**AIM OF THE TASK**
Print the data below exactly, but only the lines from the one containing "the aqueous equilibrium [SiO(OH)3]⁻" down to the one containing "the reaction of [NbO(OH)3(H2O)2]", inclusive.

+++ RECORDS SHOWN

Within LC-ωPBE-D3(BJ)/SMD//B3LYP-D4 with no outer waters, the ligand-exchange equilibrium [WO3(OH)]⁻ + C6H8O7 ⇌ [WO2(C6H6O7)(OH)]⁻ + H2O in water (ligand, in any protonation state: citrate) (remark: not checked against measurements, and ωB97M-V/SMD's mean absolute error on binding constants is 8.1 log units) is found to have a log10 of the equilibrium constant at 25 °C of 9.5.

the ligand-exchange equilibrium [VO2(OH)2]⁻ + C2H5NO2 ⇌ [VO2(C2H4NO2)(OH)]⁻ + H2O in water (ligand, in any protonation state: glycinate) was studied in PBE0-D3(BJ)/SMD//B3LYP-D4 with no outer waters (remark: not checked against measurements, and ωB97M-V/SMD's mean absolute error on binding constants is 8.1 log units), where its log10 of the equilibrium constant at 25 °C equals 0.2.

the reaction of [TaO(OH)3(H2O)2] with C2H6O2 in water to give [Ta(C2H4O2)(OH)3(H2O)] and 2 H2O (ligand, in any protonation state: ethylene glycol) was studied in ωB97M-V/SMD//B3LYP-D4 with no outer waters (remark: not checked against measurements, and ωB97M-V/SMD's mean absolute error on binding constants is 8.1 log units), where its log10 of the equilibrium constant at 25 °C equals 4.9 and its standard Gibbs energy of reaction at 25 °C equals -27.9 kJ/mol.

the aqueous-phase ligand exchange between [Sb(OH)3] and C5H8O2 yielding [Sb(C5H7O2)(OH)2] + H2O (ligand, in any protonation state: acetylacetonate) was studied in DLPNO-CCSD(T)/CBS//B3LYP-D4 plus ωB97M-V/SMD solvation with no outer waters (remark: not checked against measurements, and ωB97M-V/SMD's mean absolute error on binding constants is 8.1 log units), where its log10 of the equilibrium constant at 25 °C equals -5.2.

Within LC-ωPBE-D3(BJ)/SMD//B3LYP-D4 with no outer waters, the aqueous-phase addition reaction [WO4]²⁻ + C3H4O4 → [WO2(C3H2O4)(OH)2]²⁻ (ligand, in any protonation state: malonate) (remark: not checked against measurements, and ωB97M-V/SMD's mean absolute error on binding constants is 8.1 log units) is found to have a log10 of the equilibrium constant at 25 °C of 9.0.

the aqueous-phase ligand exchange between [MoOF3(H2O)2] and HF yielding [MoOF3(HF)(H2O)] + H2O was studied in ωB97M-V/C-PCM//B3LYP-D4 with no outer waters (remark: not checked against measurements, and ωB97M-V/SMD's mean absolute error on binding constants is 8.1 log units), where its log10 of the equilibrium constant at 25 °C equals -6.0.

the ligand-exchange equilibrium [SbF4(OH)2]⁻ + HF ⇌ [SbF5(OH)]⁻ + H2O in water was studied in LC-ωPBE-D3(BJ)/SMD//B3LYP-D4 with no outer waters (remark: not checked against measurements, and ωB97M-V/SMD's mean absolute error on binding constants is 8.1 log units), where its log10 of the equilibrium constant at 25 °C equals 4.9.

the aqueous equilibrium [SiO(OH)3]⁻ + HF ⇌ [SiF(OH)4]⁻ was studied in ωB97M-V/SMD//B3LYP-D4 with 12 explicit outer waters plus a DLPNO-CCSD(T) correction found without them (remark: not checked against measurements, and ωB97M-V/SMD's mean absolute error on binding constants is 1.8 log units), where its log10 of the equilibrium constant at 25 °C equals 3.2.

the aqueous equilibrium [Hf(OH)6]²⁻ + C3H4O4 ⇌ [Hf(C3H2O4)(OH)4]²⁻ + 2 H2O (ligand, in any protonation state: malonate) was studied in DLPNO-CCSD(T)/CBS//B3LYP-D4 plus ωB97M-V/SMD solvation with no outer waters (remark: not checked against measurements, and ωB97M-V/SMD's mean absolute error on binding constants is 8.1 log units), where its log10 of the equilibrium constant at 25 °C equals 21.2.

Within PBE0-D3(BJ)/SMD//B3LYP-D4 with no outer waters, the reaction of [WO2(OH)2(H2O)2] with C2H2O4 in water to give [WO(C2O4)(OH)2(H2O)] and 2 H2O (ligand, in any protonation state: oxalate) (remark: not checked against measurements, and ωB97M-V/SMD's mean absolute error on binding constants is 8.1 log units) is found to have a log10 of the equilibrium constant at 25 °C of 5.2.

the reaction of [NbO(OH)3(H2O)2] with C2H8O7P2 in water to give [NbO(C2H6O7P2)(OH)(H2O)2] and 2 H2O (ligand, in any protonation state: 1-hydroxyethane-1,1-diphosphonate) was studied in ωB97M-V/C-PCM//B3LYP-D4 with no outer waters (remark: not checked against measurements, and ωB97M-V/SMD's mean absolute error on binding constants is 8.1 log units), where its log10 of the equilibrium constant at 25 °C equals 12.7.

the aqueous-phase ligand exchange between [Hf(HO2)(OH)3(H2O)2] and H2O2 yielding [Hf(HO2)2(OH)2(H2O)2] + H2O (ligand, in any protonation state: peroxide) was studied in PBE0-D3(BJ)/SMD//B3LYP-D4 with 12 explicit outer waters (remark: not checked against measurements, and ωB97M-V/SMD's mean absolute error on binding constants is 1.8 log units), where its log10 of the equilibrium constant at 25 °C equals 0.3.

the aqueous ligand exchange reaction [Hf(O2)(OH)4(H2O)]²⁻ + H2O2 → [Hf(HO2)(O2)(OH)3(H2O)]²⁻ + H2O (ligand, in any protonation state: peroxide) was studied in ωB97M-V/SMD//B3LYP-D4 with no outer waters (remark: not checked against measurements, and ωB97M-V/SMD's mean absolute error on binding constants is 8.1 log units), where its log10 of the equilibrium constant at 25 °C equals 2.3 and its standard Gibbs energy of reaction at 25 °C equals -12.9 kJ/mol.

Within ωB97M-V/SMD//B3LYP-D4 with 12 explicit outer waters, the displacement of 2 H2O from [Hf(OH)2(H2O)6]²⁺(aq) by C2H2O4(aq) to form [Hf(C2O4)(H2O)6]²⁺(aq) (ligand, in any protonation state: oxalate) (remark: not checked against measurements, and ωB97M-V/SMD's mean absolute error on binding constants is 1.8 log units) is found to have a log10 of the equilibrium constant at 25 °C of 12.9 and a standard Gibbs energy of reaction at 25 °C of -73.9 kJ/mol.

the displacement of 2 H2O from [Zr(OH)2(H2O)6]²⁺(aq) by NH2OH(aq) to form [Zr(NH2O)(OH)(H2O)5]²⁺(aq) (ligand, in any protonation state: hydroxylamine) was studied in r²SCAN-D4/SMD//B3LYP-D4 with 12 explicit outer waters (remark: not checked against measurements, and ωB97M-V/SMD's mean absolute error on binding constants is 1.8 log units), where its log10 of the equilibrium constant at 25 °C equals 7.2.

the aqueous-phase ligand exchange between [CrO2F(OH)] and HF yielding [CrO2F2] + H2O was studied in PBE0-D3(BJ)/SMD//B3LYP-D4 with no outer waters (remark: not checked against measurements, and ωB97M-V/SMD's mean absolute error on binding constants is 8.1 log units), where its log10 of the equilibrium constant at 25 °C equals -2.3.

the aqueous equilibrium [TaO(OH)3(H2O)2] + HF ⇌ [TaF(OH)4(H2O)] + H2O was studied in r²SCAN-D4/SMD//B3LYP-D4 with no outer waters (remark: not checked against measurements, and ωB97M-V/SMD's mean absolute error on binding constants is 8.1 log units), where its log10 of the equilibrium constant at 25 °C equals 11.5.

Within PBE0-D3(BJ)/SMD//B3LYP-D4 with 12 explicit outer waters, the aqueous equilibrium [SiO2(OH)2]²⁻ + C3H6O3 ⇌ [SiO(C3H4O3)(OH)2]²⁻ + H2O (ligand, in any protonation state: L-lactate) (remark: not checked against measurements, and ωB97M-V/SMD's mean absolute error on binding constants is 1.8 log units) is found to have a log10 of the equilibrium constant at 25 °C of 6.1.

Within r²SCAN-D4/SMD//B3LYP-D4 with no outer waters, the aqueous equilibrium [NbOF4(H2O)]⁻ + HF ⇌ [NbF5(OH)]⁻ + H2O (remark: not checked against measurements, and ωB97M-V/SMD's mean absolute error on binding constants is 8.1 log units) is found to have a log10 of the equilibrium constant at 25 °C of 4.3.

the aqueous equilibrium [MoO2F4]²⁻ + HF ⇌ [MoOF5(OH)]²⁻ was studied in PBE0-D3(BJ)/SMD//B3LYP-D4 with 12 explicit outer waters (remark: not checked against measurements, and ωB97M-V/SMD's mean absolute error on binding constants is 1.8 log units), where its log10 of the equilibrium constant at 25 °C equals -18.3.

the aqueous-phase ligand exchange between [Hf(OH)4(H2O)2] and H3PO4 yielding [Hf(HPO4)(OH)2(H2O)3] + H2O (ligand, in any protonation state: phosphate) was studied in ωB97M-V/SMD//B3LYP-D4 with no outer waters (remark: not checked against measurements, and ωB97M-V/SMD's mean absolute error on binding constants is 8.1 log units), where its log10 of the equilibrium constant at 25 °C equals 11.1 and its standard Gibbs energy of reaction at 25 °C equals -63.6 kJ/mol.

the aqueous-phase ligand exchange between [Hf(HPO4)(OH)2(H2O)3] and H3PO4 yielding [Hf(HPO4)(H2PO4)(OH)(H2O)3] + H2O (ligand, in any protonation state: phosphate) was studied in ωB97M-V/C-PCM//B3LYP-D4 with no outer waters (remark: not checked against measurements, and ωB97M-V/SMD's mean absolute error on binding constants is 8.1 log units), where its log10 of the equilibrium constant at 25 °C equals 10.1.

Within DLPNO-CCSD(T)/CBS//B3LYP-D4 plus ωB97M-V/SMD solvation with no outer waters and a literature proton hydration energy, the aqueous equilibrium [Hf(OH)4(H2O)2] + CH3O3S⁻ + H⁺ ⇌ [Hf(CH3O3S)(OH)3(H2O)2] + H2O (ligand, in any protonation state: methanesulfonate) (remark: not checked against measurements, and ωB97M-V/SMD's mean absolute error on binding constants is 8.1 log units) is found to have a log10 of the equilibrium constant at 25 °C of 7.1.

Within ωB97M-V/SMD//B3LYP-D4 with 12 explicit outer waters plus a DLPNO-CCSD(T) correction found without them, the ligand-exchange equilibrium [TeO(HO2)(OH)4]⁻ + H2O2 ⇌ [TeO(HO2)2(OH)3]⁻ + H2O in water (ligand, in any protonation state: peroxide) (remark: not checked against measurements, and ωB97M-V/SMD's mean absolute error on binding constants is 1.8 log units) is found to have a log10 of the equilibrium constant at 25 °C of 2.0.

++++++

**OUTPUT**
the aqueous equilibrium [SiO(OH)3]⁻ + HF ⇌ [SiF(OH)4]⁻ was studied in ωB97M-V/SMD//B3LYP-D4 with 12 explicit outer waters plus a DLPNO-CCSD(T) correction found without them (remark: not checked against measurements, and ωB97M-V/SMD's mean absolute error on binding constants is 1.8 log units), where its log10 of the equilibrium constant at 25 °C equals 3.2.

the aqueous equilibrium [Hf(OH)6]²⁻ + C3H4O4 ⇌ [Hf(C3H2O4)(OH)4]²⁻ + 2 H2O (ligand, in any protonation state: malonate) was studied in DLPNO-CCSD(T)/CBS//B3LYP-D4 plus ωB97M-V/SMD solvation with no outer waters (remark: not checked against measurements, and ωB97M-V/SMD's mean absolute error on binding constants is 8.1 log units), where its log10 of the equilibrium constant at 25 °C equals 21.2.

Within PBE0-D3(BJ)/SMD//B3LYP-D4 with no outer waters, the reaction of [WO2(OH)2(H2O)2] with C2H2O4 in water to give [WO(C2O4)(OH)2(H2O)] and 2 H2O (ligand, in any protonation state: oxalate) (remark: not checked against measurements, and ωB97M-V/SMD's mean absolute error on binding constants is 8.1 log units) is found to have a log10 of the equilibrium constant at 25 °C of 5.2.

the reaction of [NbO(OH)3(H2O)2] with C2H8O7P2 in water to give [NbO(C2H6O7P2)(OH)(H2O)2] and 2 H2O (ligand, in any protonation state: 1-hydroxyethane-1,1-diphosphonate) was studied in ωB97M-V/C-PCM//B3LYP-D4 with no outer waters (remark: not checked against measurements, and ωB97M-V/SMD's mean absolute error on binding constants is 8.1 log units), where its log10 of the equilibrium constant at 25 °C equals 12.7.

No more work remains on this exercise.